» WHAT THE EXERCISE ASKS
Below are some records; output exactly the lines from the line with "Answer: ε∞ (isotropic" to the line with "300 K 2.664 nm", both ends kept, and nothing more.

Stored data entries:
*****
Calculated properties

Task: estimate the r2SCAN+D3(BJ)-ATM result for BaSrMgB2S6 [Cm].
Answer: ε∞ (isotropic average) 4.680 and mean long-wavelength refractive index 2.163

Task: estimate the mBJ result for Cs2PbS2O8 [R-3m].
Answer: average electron effective mass 1.55 mₑ

Task: estimate the PET-OMAD-S (machine-learned potential) result for KCuAgBiCl6 [R3].
Answer: K0 10 GPa

Task: estimate the MACE-MPA-0 (machine-learned potential) result for TiCuB [P-3m1] (remark: without LO-TO splitting).
Answer: highest optical phonon frequency at Γ 771 cm⁻¹

Task: estimate the PBEsol result for HfMo2SiC4 [P3m1].
Answer: lowest q = 0 optical phonon frequency ν_opt (minus sign if imaginary) 77.77 cm⁻¹, 300 K lattice-scattering resistivity in the basal plane 139.8 uOhm cm, ρc (phonon-limited, 300 K) 358.2 uOhm cm, λ 0.884 and mean free path of electrons at 300 K 2.664 nm

Q: What does OFR2 give for SrAg2Ga [R-3m] (-0.8% uniaxial strain along [1-100])?
A: The electronic density of states near the Fermi level (within about 0.2 eV) is 0.488 states/eV per atom and the average Fermi velocity is 6.874 10⁵ m/s.

Q: What does SG4 give for Cd5STe4 [I-4]?
A: The lowest q = 0 optical phonon frequency ν_opt (minus sign if imaginary) is 38.82 cm⁻¹.

Q: What does r2SCAN give for HfSe2 [Pbca]?
A: The heat of formation is -1.37 eV per atom.

Q: What does r2SCAN give for Ti3RhCo2 [P4/mmm]?
A: The magnetic moment per atom is 0.41 μB per atom.

Q: What does HSE06 give for ZrAs [P63/mmc] (started as NiAs type) (remark: doubtful: it includes the strain energy of another functional's geometry)?
A: The heat of formation is -1.27 eV per atom.

Q: What does r2SCAN+D3(BJ) give for Ca4Si2Se7S [Pm] (remark: doubtful: it includes the strain energy of another functional's geometry)?
A: The heat of formation is -1.58 eV per atom.

Q: What does PBEsol give for HfZn2Ge [P4/mmm]?
A: The elastic stiffness c13 is 79.20 GPa, the elastic stiffness c33 is 158.5 GPa, the elastic stiffness c44 is 63.50 GPa, the unscreened plasma energy averaged over polarisation directions is 6.669 eV, the basal-plane Drude plasma energy ħω_p is 6.836 eV and the Drude plasma energy ħω_p along the c axis is 6.322 eV.

Q: What does HSE06 give for Lu2AgSn [Fm-3m] (on the lattice of Y2AgSn)?
A: The electronic density of states near the Fermi level (within about 0.2 eV) is 0.675 states/eV per atom and the average Fermi velocity is 5.035 10⁵ m/s.

Q: What does PBEsol give for AlBAsSb [R3m] (remark: metallic, and in good metals electrons carry most of the heat; the lattice part leaves out scattering by electrons, so may be too high)?
A: The lowest q = 0 optical phonon frequency ν_opt (minus sign if imaginary) is 56.07 cm⁻¹, the mean phonon thermal conductivity κph at a temperature of 300 K is 7.173 W/m-K, the κL (⊥ c, 300 K) is 6.840 W/m-K, the lattice thermal conductivity in the c direction at 300 K is 7.840 W/m-K and the isotopically pure lattice thermal conductivity κ_pure at 300 K, averaged over x, y and z is 7.247 W/m-K.

Task: estimate the mTASK result for MgCd2ZnSTe3 [Amm2].
Answer: calculated minimum direct band gap 1.781 eV

Task: estimate the PET-OMat-S (machine-learned potential) result for NiCo2Al3 [P4/mmm].
Answer: lowest q = 0 optical phonon frequency ν_opt (minus sign if imaginary) 154.4 cm⁻¹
*****
» EXERCISE RESULT
Answer: ε∞ (isotropic average) 4.680 and mean long-wavelength refractive index 2.163

Task: estimate the mBJ result for Cs2PbS2O8 [R-3m].
Answer: average electron effective mass 1.55 mₑ

Task: estimate the PET-OMAD-S (machine-learned potential) result for KCuAgBiCl6 [R3].
Answer: K0 10 GPa

Task: estimate the MACE-MPA-0 (machine-learned potential) result for TiCuB [P-3m1] (remark: without LO-TO splitting).
Answer: highest optical phonon frequency at Γ 771 cm⁻¹

Task: estimate the PBEsol result for HfMo2SiC4 [P3m1].
Answer: lowest q = 0 optical phonon frequency ν_opt (minus sign if imaginary) 77.77 cm⁻¹, 300 K lattice-scattering resistivity in the basal plane 139.8 uOhm cm, ρc (phonon-limited, 300 K) 358.2 uOhm cm, λ 0.884 and mean free path of electrons at 300 K 2.664 nm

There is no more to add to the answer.